TASK BRIEF:
Below are some records. Return exactly the lines from the one containing "[ML-r²SCAN] lanthanum silicon" through the one containing "monolayer PtSe2 on", both included, and only those.

___ MATERIAL PROVIDED ___

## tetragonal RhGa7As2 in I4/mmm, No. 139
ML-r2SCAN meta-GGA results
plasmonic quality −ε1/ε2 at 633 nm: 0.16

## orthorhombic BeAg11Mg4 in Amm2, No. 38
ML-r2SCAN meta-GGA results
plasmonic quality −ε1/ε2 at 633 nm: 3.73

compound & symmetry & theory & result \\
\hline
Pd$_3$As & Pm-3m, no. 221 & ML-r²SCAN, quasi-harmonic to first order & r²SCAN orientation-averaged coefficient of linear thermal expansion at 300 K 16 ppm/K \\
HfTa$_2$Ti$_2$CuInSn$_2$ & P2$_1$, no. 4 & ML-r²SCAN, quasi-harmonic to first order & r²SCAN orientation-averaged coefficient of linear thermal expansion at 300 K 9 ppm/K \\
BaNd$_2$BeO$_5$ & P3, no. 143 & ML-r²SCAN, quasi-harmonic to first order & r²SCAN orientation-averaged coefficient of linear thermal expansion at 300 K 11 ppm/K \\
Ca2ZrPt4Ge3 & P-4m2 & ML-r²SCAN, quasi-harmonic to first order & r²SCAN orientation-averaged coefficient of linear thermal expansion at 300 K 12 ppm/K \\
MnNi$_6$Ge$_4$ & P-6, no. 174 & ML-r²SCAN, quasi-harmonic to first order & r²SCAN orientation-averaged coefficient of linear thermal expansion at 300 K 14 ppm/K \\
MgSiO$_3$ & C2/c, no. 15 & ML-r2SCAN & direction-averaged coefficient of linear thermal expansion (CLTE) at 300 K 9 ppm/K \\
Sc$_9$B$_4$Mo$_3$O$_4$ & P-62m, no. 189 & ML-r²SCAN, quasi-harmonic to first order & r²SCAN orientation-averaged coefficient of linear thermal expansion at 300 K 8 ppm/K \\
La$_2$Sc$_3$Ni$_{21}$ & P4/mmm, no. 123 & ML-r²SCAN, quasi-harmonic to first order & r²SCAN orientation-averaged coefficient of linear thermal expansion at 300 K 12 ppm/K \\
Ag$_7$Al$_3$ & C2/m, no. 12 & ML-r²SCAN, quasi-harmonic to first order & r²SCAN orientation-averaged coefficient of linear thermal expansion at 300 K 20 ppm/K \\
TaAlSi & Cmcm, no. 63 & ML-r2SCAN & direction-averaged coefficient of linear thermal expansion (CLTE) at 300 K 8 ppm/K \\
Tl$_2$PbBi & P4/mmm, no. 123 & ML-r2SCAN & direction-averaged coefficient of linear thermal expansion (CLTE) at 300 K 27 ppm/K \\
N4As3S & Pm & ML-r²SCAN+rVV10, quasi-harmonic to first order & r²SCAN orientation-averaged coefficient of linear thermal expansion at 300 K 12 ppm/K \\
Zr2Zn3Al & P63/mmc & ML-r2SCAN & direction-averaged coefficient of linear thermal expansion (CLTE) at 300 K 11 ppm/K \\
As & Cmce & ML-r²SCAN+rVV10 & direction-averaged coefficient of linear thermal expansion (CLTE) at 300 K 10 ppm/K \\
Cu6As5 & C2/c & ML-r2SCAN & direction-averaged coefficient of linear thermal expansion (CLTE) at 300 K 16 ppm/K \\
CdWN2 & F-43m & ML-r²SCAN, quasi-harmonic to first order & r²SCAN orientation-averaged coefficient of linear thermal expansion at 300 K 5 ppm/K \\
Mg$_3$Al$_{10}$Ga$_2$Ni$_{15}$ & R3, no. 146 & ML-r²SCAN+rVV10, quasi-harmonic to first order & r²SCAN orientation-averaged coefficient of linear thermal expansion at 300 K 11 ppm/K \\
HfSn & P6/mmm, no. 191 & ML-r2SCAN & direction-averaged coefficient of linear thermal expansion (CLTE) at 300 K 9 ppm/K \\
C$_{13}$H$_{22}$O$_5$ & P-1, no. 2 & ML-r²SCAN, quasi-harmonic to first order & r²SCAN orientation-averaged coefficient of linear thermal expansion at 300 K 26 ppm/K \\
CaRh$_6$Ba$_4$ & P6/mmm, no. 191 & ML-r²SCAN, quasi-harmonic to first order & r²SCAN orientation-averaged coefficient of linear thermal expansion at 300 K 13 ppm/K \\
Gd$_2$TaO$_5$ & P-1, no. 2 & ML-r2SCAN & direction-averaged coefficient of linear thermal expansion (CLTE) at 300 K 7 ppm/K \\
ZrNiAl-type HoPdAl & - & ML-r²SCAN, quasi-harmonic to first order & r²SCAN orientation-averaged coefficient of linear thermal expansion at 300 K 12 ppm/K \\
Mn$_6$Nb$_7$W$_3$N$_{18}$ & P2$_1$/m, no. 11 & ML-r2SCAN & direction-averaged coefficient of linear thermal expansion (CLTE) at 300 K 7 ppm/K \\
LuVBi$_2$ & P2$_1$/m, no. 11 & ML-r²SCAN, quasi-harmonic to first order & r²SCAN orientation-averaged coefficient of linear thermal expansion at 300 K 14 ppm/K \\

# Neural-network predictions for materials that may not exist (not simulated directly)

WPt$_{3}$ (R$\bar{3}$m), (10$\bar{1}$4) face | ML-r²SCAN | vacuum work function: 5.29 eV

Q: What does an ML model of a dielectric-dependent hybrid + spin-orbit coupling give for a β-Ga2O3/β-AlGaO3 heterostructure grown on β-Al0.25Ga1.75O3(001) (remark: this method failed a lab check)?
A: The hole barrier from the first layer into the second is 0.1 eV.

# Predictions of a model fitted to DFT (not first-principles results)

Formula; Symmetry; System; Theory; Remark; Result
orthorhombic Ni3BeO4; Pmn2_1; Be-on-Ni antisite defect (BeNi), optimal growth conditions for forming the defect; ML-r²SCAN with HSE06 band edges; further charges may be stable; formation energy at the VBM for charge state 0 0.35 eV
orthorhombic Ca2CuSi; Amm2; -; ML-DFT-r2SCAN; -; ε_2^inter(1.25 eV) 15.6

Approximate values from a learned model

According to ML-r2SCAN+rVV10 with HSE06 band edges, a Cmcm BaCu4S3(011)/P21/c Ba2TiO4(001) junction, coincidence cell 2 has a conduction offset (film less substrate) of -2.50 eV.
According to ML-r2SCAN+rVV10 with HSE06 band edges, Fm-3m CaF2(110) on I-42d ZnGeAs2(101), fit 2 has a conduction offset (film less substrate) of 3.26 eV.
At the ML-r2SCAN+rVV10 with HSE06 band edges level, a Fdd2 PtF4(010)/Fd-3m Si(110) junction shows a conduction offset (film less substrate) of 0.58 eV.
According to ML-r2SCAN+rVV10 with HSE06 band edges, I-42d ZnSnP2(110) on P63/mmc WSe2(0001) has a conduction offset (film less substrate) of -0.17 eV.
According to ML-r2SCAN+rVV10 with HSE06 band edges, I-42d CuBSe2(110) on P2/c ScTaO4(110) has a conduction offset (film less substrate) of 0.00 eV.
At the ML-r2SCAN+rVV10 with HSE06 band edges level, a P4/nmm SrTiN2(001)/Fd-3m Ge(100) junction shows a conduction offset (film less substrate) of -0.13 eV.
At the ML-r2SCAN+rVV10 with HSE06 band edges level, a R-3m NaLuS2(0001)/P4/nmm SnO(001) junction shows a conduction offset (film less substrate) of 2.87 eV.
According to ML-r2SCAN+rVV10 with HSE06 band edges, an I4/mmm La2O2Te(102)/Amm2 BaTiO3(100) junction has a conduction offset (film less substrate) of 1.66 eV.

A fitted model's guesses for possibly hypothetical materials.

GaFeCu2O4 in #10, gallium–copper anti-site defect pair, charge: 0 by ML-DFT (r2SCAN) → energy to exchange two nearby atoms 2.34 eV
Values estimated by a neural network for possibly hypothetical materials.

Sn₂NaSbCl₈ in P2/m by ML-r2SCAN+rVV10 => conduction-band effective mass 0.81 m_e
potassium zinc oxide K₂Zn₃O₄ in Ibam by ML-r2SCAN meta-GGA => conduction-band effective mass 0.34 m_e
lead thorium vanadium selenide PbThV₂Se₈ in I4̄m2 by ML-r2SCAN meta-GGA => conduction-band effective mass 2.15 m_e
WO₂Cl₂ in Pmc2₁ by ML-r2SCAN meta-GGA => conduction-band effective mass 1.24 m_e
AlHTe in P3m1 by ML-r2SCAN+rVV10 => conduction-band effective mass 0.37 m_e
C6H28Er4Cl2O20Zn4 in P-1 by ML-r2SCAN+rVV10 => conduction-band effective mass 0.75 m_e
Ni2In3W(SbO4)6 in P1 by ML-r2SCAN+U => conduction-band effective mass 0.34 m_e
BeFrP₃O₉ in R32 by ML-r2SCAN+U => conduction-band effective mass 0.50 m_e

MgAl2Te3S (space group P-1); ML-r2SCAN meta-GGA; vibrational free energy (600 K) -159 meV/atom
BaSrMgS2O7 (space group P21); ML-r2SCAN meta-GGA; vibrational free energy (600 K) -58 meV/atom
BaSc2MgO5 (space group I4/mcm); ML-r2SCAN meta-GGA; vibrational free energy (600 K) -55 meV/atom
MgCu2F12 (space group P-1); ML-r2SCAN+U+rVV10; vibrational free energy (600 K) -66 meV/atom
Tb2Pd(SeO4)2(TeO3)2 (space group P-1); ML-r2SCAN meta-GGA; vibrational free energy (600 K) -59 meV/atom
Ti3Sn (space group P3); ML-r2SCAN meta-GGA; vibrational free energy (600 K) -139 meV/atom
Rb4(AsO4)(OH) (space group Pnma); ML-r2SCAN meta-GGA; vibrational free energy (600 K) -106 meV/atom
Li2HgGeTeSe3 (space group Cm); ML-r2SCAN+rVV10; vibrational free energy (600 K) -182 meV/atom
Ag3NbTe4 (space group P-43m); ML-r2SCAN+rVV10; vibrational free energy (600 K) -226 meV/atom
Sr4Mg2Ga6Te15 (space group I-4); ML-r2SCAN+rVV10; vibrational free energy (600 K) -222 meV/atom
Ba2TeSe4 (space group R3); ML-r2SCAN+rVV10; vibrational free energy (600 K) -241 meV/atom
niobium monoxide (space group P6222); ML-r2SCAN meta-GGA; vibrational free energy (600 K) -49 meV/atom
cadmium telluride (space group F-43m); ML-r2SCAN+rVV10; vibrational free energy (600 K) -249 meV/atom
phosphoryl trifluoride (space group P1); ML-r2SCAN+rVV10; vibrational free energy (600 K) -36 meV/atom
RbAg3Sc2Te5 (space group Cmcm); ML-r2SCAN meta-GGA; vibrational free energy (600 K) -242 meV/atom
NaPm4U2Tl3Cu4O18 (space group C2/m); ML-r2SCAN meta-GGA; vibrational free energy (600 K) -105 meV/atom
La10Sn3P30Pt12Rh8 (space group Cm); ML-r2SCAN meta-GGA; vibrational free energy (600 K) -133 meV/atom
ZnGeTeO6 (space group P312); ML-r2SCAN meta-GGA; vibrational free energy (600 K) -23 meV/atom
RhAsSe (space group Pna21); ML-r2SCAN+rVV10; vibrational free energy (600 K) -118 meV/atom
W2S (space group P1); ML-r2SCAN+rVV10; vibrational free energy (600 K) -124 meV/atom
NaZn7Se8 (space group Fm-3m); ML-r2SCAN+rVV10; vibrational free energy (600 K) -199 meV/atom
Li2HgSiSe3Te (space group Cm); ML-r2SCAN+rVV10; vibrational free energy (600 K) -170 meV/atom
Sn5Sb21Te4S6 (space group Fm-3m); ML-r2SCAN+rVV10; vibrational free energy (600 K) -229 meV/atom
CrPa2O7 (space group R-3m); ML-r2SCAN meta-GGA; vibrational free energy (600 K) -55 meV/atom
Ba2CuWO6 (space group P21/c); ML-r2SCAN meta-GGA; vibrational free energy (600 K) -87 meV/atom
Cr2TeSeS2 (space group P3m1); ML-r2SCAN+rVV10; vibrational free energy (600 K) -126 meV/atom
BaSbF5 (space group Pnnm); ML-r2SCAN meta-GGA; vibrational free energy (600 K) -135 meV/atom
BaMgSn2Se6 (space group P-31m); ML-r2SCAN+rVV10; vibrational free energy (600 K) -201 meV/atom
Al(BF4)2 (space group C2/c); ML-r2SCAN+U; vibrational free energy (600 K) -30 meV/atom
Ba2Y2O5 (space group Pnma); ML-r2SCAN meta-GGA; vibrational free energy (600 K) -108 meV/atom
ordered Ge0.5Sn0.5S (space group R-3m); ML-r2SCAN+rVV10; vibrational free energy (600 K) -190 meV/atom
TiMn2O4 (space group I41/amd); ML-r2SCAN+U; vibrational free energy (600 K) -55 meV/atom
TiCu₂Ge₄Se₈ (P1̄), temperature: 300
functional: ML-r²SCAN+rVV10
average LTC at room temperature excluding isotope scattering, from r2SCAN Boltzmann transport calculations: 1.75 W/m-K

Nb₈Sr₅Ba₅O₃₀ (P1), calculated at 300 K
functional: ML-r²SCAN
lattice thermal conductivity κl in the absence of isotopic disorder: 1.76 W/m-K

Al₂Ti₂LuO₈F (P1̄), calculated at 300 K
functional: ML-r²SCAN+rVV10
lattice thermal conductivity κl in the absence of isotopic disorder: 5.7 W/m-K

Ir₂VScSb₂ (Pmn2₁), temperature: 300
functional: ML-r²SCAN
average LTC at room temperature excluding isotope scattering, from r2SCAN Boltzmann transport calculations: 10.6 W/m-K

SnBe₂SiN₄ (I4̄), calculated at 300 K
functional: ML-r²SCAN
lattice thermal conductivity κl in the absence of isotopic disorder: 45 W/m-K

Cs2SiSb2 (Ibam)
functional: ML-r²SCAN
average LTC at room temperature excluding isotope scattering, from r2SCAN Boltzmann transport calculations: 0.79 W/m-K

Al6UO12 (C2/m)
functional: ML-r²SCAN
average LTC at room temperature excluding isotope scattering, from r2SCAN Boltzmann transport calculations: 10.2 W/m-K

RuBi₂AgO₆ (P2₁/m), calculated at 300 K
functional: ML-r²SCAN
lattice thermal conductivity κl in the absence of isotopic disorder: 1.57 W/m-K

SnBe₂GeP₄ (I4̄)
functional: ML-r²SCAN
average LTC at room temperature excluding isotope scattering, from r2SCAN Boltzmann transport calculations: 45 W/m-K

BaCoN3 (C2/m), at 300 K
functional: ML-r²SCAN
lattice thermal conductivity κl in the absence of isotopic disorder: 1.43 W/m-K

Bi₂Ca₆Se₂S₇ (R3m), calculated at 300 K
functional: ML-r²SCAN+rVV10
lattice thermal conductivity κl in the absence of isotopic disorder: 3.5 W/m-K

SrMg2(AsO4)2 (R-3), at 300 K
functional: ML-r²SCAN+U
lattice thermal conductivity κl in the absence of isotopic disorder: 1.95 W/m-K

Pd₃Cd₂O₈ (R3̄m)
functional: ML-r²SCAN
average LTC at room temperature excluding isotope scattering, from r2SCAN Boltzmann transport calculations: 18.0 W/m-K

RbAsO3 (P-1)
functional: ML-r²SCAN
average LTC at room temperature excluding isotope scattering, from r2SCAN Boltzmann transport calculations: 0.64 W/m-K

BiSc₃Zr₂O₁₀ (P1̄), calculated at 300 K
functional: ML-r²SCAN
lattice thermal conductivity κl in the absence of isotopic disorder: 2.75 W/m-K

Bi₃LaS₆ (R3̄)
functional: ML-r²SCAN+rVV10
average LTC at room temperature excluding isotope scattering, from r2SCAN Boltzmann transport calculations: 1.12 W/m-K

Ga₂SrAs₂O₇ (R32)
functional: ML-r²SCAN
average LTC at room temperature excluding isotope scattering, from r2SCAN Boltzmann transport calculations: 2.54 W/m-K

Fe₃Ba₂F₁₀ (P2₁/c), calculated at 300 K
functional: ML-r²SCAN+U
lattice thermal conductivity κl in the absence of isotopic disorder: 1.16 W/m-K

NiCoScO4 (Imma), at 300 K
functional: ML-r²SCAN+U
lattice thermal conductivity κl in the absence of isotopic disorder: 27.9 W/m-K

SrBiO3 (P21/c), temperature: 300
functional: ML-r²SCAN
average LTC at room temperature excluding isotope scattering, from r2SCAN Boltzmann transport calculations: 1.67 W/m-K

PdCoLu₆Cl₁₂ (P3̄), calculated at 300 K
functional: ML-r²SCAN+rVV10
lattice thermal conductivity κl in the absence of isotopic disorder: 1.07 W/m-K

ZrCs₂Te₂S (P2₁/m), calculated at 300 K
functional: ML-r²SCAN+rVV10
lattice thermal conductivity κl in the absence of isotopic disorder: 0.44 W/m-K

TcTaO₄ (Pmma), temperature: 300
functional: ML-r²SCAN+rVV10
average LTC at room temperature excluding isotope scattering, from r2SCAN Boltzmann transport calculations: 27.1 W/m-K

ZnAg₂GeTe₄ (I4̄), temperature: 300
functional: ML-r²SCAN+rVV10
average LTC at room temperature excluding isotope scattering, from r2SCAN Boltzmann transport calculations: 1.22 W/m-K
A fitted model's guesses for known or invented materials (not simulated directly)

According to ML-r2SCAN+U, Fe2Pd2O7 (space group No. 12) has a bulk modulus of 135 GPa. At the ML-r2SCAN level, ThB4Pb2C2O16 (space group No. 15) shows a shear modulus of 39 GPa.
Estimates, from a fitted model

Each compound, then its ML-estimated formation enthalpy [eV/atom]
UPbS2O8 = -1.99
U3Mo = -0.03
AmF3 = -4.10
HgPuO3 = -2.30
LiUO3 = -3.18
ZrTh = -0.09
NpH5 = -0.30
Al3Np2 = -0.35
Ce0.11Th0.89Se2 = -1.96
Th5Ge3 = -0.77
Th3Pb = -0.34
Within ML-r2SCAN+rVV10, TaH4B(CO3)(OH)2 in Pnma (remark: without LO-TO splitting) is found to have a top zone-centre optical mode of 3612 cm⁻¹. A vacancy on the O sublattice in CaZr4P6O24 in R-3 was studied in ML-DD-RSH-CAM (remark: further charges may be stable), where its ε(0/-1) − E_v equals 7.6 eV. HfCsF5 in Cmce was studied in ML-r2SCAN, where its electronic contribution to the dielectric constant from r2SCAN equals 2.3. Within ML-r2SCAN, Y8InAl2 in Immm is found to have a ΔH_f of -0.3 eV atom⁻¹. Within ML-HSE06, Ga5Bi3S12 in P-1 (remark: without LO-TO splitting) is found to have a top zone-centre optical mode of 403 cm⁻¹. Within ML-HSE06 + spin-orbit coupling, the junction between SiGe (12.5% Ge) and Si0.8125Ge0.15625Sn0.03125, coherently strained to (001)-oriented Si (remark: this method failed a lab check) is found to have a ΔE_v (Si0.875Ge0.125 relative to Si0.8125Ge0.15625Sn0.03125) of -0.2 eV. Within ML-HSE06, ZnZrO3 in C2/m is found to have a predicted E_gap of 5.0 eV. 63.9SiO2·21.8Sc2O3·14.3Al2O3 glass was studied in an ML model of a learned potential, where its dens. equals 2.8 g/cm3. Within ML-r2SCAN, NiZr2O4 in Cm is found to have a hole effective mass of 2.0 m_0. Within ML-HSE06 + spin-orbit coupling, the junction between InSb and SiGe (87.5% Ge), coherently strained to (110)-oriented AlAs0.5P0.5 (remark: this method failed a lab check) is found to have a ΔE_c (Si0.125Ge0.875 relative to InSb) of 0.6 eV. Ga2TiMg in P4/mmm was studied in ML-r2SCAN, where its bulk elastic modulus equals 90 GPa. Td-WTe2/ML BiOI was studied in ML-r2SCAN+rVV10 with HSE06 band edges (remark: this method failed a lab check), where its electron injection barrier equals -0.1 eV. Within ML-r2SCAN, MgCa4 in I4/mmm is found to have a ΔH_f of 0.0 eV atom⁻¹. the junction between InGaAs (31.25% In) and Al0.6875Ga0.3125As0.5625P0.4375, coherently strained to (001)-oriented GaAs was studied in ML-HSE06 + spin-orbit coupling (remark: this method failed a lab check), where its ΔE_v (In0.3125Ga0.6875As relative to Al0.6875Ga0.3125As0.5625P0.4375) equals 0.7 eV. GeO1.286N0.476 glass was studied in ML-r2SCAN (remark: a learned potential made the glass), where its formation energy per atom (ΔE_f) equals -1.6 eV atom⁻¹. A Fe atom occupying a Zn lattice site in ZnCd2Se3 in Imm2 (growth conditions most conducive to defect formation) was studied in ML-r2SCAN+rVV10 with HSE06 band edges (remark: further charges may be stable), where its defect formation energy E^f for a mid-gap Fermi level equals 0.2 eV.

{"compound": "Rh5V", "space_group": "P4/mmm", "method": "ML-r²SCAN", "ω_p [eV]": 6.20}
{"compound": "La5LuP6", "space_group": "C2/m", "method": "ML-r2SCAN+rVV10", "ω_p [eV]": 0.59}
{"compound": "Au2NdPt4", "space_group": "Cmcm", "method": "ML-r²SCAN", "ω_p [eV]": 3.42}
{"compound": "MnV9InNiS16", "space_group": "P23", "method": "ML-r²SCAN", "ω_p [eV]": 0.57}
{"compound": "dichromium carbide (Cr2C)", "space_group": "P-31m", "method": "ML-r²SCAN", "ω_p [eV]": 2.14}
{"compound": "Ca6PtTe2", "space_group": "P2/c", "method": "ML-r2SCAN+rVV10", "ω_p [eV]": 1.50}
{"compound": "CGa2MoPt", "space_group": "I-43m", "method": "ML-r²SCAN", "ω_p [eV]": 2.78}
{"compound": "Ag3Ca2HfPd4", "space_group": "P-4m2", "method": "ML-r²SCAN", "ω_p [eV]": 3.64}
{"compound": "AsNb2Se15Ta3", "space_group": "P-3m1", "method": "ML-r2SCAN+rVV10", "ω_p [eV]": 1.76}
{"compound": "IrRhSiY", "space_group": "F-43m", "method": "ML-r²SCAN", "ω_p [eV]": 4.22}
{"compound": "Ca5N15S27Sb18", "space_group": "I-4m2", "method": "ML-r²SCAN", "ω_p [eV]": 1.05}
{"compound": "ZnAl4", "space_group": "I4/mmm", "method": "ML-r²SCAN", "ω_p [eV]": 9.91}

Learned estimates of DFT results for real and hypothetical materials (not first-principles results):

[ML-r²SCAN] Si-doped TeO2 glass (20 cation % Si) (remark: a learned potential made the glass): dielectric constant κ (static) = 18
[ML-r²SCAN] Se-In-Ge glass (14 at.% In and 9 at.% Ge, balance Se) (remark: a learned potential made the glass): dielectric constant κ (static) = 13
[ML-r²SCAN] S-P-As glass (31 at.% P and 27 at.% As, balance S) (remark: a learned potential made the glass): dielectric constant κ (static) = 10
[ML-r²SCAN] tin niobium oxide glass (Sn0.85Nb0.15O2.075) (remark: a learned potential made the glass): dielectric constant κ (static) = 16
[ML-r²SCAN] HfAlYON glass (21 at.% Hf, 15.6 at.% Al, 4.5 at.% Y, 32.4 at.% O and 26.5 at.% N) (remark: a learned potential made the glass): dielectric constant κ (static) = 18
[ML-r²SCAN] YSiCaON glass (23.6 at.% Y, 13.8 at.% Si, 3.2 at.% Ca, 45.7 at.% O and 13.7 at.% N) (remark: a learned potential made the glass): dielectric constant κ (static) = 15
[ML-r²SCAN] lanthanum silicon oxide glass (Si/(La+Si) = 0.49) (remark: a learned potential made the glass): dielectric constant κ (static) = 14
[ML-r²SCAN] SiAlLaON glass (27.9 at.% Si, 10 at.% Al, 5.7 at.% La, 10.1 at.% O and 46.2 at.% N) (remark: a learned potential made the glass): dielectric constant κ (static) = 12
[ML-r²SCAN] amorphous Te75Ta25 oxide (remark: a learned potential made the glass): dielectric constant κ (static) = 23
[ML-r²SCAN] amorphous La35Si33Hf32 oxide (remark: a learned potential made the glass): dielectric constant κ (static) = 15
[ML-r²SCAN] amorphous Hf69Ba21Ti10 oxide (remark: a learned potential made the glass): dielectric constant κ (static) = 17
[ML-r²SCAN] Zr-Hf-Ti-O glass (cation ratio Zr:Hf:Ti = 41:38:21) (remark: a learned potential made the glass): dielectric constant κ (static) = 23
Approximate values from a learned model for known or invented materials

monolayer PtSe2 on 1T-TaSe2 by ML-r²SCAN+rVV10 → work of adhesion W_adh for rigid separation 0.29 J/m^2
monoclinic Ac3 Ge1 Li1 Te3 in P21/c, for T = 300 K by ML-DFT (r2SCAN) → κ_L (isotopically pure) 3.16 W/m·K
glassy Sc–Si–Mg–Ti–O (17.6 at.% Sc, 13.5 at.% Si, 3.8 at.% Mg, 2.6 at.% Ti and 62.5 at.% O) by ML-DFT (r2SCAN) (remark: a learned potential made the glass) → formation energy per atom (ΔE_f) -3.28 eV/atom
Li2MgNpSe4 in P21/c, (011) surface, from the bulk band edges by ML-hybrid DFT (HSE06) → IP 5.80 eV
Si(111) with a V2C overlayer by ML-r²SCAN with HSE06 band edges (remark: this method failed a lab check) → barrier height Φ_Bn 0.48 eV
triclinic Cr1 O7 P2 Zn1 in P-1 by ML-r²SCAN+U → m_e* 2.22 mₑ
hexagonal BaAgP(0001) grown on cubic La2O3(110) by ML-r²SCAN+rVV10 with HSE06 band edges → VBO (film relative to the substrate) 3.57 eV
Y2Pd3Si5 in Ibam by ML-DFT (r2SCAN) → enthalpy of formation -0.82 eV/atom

___

RESPONSE AREA:
[ML-r²SCAN] lanthanum silicon oxide glass (Si/(La+Si) = 0.49) (remark: a learned potential made the glass): dielectric constant κ (static) = 14
[ML-r²SCAN] SiAlLaON glass (27.9 at.% Si, 10 at.% Al, 5.7 at.% La, 10.1 at.% O and 46.2 at.% N) (remark: a learned potential made the glass): dielectric constant κ (static) = 12
[ML-r²SCAN] amorphous Te75Ta25 oxide (remark: a learned potential made the glass): dielectric constant κ (static) = 23
[ML-r²SCAN] amorphous La35Si33Hf32 oxide (remark: a learned potential made the glass): dielectric constant κ (static) = 15
[ML-r²SCAN] amorphous Hf69Ba21Ti10 oxide (remark: a learned potential made the glass): dielectric constant κ (static) = 17
[ML-r²SCAN] Zr-Hf-Ti-O glass (cation ratio Zr:Hf:Ti = 41:38:21) (remark: a learned potential made the glass): dielectric constant κ (static) = 23
Approximate values from a learned model for known or invented materials

monolayer PtSe2 on 1T-TaSe2 by ML-r²SCAN+rVV10 → work of adhesion W_adh for rigid separation 0.29 J/m^2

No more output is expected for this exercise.